Below are the records. State how many of their lines hold the word "from", and add nothing else.

> _Entries provided_:

===============

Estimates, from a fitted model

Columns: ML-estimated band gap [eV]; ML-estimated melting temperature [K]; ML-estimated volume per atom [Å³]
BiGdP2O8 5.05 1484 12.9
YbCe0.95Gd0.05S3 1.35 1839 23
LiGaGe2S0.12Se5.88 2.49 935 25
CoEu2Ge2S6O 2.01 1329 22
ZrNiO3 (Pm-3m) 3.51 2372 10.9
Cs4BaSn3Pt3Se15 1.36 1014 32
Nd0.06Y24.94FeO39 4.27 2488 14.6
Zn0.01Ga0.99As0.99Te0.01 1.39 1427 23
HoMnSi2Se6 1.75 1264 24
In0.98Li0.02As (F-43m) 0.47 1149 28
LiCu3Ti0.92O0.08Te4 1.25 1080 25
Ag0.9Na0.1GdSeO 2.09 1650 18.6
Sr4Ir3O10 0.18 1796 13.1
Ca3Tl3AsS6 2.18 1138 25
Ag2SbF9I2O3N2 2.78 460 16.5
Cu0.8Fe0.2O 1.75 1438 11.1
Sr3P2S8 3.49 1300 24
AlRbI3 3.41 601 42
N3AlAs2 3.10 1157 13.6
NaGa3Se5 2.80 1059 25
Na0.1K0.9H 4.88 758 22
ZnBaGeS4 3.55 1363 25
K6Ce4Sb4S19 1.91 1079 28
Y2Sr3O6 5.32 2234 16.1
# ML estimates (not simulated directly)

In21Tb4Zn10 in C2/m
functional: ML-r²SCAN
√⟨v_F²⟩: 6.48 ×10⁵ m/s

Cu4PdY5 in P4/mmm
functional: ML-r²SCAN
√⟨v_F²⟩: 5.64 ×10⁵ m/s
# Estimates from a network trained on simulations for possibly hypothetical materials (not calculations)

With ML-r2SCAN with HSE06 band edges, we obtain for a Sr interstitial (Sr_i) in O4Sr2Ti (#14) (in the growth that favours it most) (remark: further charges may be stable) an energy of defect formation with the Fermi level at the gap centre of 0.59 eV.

===============

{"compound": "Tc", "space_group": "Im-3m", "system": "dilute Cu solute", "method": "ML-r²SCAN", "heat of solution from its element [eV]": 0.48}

===============

> _Solution for this exercise_:
3